Task description
Print every line of the data word for word.

::::::

Crystal	Space group	Case	Functional	Remark	Result
SrWO4	C2/c	Lu substituting for Sr, 1 in 4	r2SCAN meta-GGA	doubtful: differences from other cells or methods may come from unequal k-meshes, smearings or other settings	largest atomic spin magnetic moment 0.370 Bohr magnetons
Ta-Rh-Co-Al compound TaRh₃Co₃Al	Amm2, No. 38	-	DFT (PBEsol)	-	calculated energy band gap 0.00 eV
Ti₂Ni₉Sb (titanium nickel antimonide)	P4/mmm, No. 123	Pb dopant on a Sb site, on 1 of 4 sublattice sites	DFT-LDA	doubtful: it includes the strain energy of another functional's geometry	ΔE_sub 0.87 eV
InTe (indium monotelluride)	R3̄m, No. 166	sheet, 3-layer-thick film	HSE06+D3	-	mean NN distance 2.813 Å; thickness d from the bottommost to the topmost atom 23.52 Å; average layer spacing d_avg 9.013 Å
Mg-Y-Sc compound Mg₁₄YSc	P4/mmm, No. 123	In dopant on a Mg site (next to 8 Mg), 7.14% In substitution	r2SCAN meta-GGA	-	density of electronic states g(E) within roughly 0.4 eV on either side of the Fermi level 0.474 states/eV per atom
ScAgHfS₄ (scandium silver hafnium sulfide)	Imma, No. 74	-	SCAN	doubtful: it includes the strain energy of another functional's geometry	enthalpy of formation -1.62 eV per atom
ScAlCl6	R3	-	HSE03	doubtful: it includes the strain energy of another functional's geometry	mixing energy relative to ScCl₃ and AlCl₃ in the R3̄ structure 10.37 meV/atom
Sr2HgP2	Cmc21	Te substituting for P (8-fold site), 1 in 12	PET-OMat-S+D3(BJ) (machine-learned potential)	-	ΔE_sub -0.61 eV
Mg₂Cd₄Zn₂PTe₇	R3m, No. 160	middle dopant pair	r2SCAN meta-GGA	doubtful: the reference from which the result counts may be unsound	pair binding energy (negative = bound) -0.214 eV
Hf₅ZrO₆ (hafnium zirconium oxide)	P6̄, No. 174	-	MACE-MPA-0 (machine-learned potential)	-	bulk modulus B 168 GPa
Cs₂CuMnI₃Cl₃	Fmm2, No. 42	-	HSE06 hybrid DFT	-	largest atomic spin magnetic moment 4.401 Bohr magnetons
1T-titanium ditelluride	-	Cl dopant on a Te site, on 1 of 18 sublattice sites	HSE06+D3(BJ)	doubtful: it includes the strain energy of another functional's geometry	ΔE_sub -0.78 eV
Sc-Zr-Zn compound ScZr₅Zn₄	P4/mmm, No. 123	(110) slab, film thickness 6.9 Å	r2SCAN meta-GGA	-	mean NN distance 2.842 Å; film thickness measured between the outermost atomic centers 4.861 Å; separation of the closest pair of atoms 2.689 Å
Nb₂CuCS₂	P3m1, No. 156	-	DFT (PBEsol)	-	cell length a 3.317 Å; lattice parameter c 8.982 Å; volumetric mass density 6.316 g cm⁻³; mean NN distance 2.210 Å; separation of the closest pair of atoms 2.168 Å
La-Ir-Sn compound LaIr₆Sn₄	P6̄m2, No. 187	neutral vacant Sn site (6-fold site), relative to the pure elements, supercell of 33 atoms	PET-OMAD-S (machine-learned potential)	-	formation energy E_f 2.99 eV
AgAu₂InSb₂ (silver gold indium antimonide)	P4̄m2, No. 115	Li dopant on an Ag site, on 1 of 4 sublattice sites	HSE06 hybrid DFT	-	ΔE_sub -1.47 eV
Pt-Ni-Al compound Pt₂Ni₃Al₅	P4/mmm, No. 123	(101) slab, film thickness 5.8 Å	r2SCAN meta-GGA	doubtful	density of electronic states g(E) within roughly 0.2 eV on either side of the Fermi level 0.521 states/eV per atom
Ir-Zn-Al-Ga compound Ir₆Zn₃Al₂Ga	Cmmm, No. 65	-	r2SCAN meta-GGA	-	bulk modulus B 242 GPa
T2-Ta₅B₂Si	-	neutral Si on the B site, supercell of 32 atoms	SCAN+rVV10	-	density of electronic states g(E) within roughly 0.4 eV on either side of the Fermi level 0.291 states/eV per atom
thortveitite-type manganese pyrophosphate	-	-	DFT (PBEsol)	not the ground state	largest atomic spin magnetic moment 4.302 Bohr magnetons
Nb4WMo	P2/m	-	MACE-MPA-0 (machine-learned potential)	-	atomic volume 17.3 A^3/atom
W₂AlGe₃ (tungsten aluminum germanide)	Amm2, No. 38	-	r²SCAN+SOC	-	density of electronic states g(E) within roughly 0.4 eV on either side of the Fermi level 0.312 states/eV per atom; mixing energy relative to WGe₂ and WAl₂ in the I4/mmm structure -74.19 meV/atom
K₂B₂S₇	P1̄, No. 2	Ba dopant on a K site, on 1 of 8 sublattice sites	r2SCAN meta-GGA	-	net spin magnetisation per cell 1 Bohr magnetons; largest atomic spin magnetic moment 0.241 Bohr magnetons
Ti-V compound TiV₃	Cmcm, No. 63	-	HSE06 hybrid DFT	doubtful: it includes the strain energy of another functional's geometry	enthalpy of formation 0.07 eV per atom
ZrTe (zirconium monotelluride)	P6̄m2, No. 187	S dopant on a Te site, on 1 of 18 sublattice sites	rMS-RPBEl	doubtful: it includes the strain energy of another functional's geometry	ΔE_sub -0.55 eV
NaNiO₂ (sodium nickel oxide)	P2₁/c, No. 14	(010) slab, film thickness 13.5 Å	DFT (PBEsol)	-	E_vac − E_VBM 3.72 eV
Pt-Ag-Cu compound PtAgCu₂	P4/mmm, No. 123	(110) slab, film thickness 3.9 Å	HISS	doubtful	density of electronic states g(E) within roughly 0.2 eV on either side of the Fermi level 0.271 states/eV per atom
inverse Heusler Fe₂CoAl	-	Ge dopant on an Al site, on 1 of 8 sublattice sites	r2SCAN meta-GGA	doubtful	ΔE_sub 0.43 eV
V-W compound VW	P4/nmm, No. 129	(100) slab, film thickness 9.2 Å	PBEsol+DMFT	-	calculated energy band gap 0.00 eV
CdZn₄S₄Se(100) slab	I4̄m2, No. 119	film thickness 5.8 Å	HSE06 hybrid DFT	-	electron affinity (EA) 3.43 eV
CaCu₂O₃ (calcium copper oxide)	Pmmn, No. 59	K dopant on a Ca site, on 1 of 8 sublattice sites	HSE06 hybrid DFT	doubtful: it includes the strain energy of another functional's geometry	ΔE_sub 3.80 eV
Hf₄Te₅S₃	Cm, No. 8	-	TM	doubtful: it includes the strain energy of another functional's geometry	mixing energy relative to HfS₂ and HfTe₂ in the P3̄m1 structure 23.02 meV/atom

::::::

Output of the task
Crystal	Space group	Case	Functional	Remark	Result
SrWO4	C2/c	Lu substituting for Sr, 1 in 4	r2SCAN meta-GGA	doubtful: differences from other cells or methods may come from unequal k-meshes, smearings or other settings	largest atomic spin magnetic moment 0.370 Bohr magnetons
Ta-Rh-Co-Al compound TaRh₃Co₃Al	Amm2, No. 38	-	DFT (PBEsol)	-	calculated energy band gap 0.00 eV
Ti₂Ni₉Sb (titanium nickel antimonide)	P4/mmm, No. 123	Pb dopant on a Sb site, on 1 of 4 sublattice sites	DFT-LDA	doubtful: it includes the strain energy of another functional's geometry	ΔE_sub 0.87 eV
InTe (indium monotelluride)	R3̄m, No. 166	sheet, 3-layer-thick film	HSE06+D3	-	mean NN distance 2.813 Å; thickness d from the bottommost to the topmost atom 23.52 Å; average layer spacing d_avg 9.013 Å
Mg-Y-Sc compound Mg₁₄YSc	P4/mmm, No. 123	In dopant on a Mg site (next to 8 Mg), 7.14% In substitution	r2SCAN meta-GGA	-	density of electronic states g(E) within roughly 0.4 eV on either side of the Fermi level 0.474 states/eV per atom
ScAgHfS₄ (scandium silver hafnium sulfide)	Imma, No. 74	-	SCAN	doubtful: it includes the strain energy of another functional's geometry	enthalpy of formation -1.62 eV per atom
ScAlCl6	R3	-	HSE03	doubtful: it includes the strain energy of another functional's geometry	mixing energy relative to ScCl₃ and AlCl₃ in the R3̄ structure 10.37 meV/atom
Sr2HgP2	Cmc21	Te substituting for P (8-fold site), 1 in 12	PET-OMat-S+D3(BJ) (machine-learned potential)	-	ΔE_sub -0.61 eV
Mg₂Cd₄Zn₂PTe₇	R3m, No. 160	middle dopant pair	r2SCAN meta-GGA	doubtful: the reference from which the result counts may be unsound	pair binding energy (negative = bound) -0.214 eV
Hf₅ZrO₆ (hafnium zirconium oxide)	P6̄, No. 174	-	MACE-MPA-0 (machine-learned potential)	-	bulk modulus B 168 GPa
Cs₂CuMnI₃Cl₃	Fmm2, No. 42	-	HSE06 hybrid DFT	-	largest atomic spin magnetic moment 4.401 Bohr magnetons
1T-titanium ditelluride	-	Cl dopant on a Te site, on 1 of 18 sublattice sites	HSE06+D3(BJ)	doubtful: it includes the strain energy of another functional's geometry	ΔE_sub -0.78 eV
Sc-Zr-Zn compound ScZr₅Zn₄	P4/mmm, No. 123	(110) slab, film thickness 6.9 Å	r2SCAN meta-GGA	-	mean NN distance 2.842 Å; film thickness measured between the outermost atomic centers 4.861 Å; separation of the closest pair of atoms 2.689 Å
Nb₂CuCS₂	P3m1, No. 156	-	DFT (PBEsol)	-	cell length a 3.317 Å; lattice parameter c 8.982 Å; volumetric mass density 6.316 g cm⁻³; mean NN distance 2.210 Å; separation of the closest pair of atoms 2.168 Å
La-Ir-Sn compound LaIr₆Sn₄	P6̄m2, No. 187	neutral vacant Sn site (6-fold site), relative to the pure elements, supercell of 33 atoms	PET-OMAD-S (machine-learned potential)	-	formation energy E_f 2.99 eV
AgAu₂InSb₂ (silver gold indium antimonide)	P4̄m2, No. 115	Li dopant on an Ag site, on 1 of 4 sublattice sites	HSE06 hybrid DFT	-	ΔE_sub -1.47 eV
Pt-Ni-Al compound Pt₂Ni₃Al₅	P4/mmm, No. 123	(101) slab, film thickness 5.8 Å	r2SCAN meta-GGA	doubtful	density of electronic states g(E) within roughly 0.2 eV on either side of the Fermi level 0.521 states/eV per atom
Ir-Zn-Al-Ga compound Ir₆Zn₃Al₂Ga	Cmmm, No. 65	-	r2SCAN meta-GGA	-	bulk modulus B 242 GPa
T2-Ta₅B₂Si	-	neutral Si on the B site, supercell of 32 atoms	SCAN+rVV10	-	density of electronic states g(E) within roughly 0.4 eV on either side of the Fermi level 0.291 states/eV per atom
thortveitite-type manganese pyrophosphate	-	-	DFT (PBEsol)	not the ground state	largest atomic spin magnetic moment 4.302 Bohr magnetons
Nb4WMo	P2/m	-	MACE-MPA-0 (machine-learned potential)	-	atomic volume 17.3 A^3/atom
W₂AlGe₃ (tungsten aluminum germanide)	Amm2, No. 38	-	r²SCAN+SOC	-	density of electronic states g(E) within roughly 0.4 eV on either side of the Fermi level 0.312 states/eV per atom; mixing energy relative to WGe₂ and WAl₂ in the I4/mmm structure -74.19 meV/atom
K₂B₂S₇	P1̄, No. 2	Ba dopant on a K site, on 1 of 8 sublattice sites	r2SCAN meta-GGA	-	net spin magnetisation per cell 1 Bohr magnetons; largest atomic spin magnetic moment 0.241 Bohr magnetons
Ti-V compound TiV₃	Cmcm, No. 63	-	HSE06 hybrid DFT	doubtful: it includes the strain energy of another functional's geometry	enthalpy of formation 0.07 eV per atom
ZrTe (zirconium monotelluride)	P6̄m2, No. 187	S dopant on a Te site, on 1 of 18 sublattice sites	rMS-RPBEl	doubtful: it includes the strain energy of another functional's geometry	ΔE_sub -0.55 eV
NaNiO₂ (sodium nickel oxide)	P2₁/c, No. 14	(010) slab, film thickness 13.5 Å	DFT (PBEsol)	-	E_vac − E_VBM 3.72 eV
Pt-Ag-Cu compound PtAgCu₂	P4/mmm, No. 123	(110) slab, film thickness 3.9 Å	HISS	doubtful	density of electronic states g(E) within roughly 0.2 eV on either side of the Fermi level 0.271 states/eV per atom
inverse Heusler Fe₂CoAl	-	Ge dopant on an Al site, on 1 of 8 sublattice sites	r2SCAN meta-GGA	doubtful	ΔE_sub 0.43 eV
V-W compound VW	P4/nmm, No. 129	(100) slab, film thickness 9.2 Å	PBEsol+DMFT	-	calculated energy band gap 0.00 eV
CdZn₄S₄Se(100) slab	I4̄m2, No. 119	film thickness 5.8 Å	HSE06 hybrid DFT	-	electron affinity (EA) 3.43 eV
CaCu₂O₃ (calcium copper oxide)	Pmmn, No. 59	K dopant on a Ca site, on 1 of 8 sublattice sites	HSE06 hybrid DFT	doubtful: it includes the strain energy of another functional's geometry	ΔE_sub 3.80 eV
Hf₄Te₅S₃	Cm, No. 8	-	TM	doubtful: it includes the strain energy of another functional's geometry	mixing energy relative to HfS₂ and HfTe₂ in the P3̄m1 structure 23.02 meV/atom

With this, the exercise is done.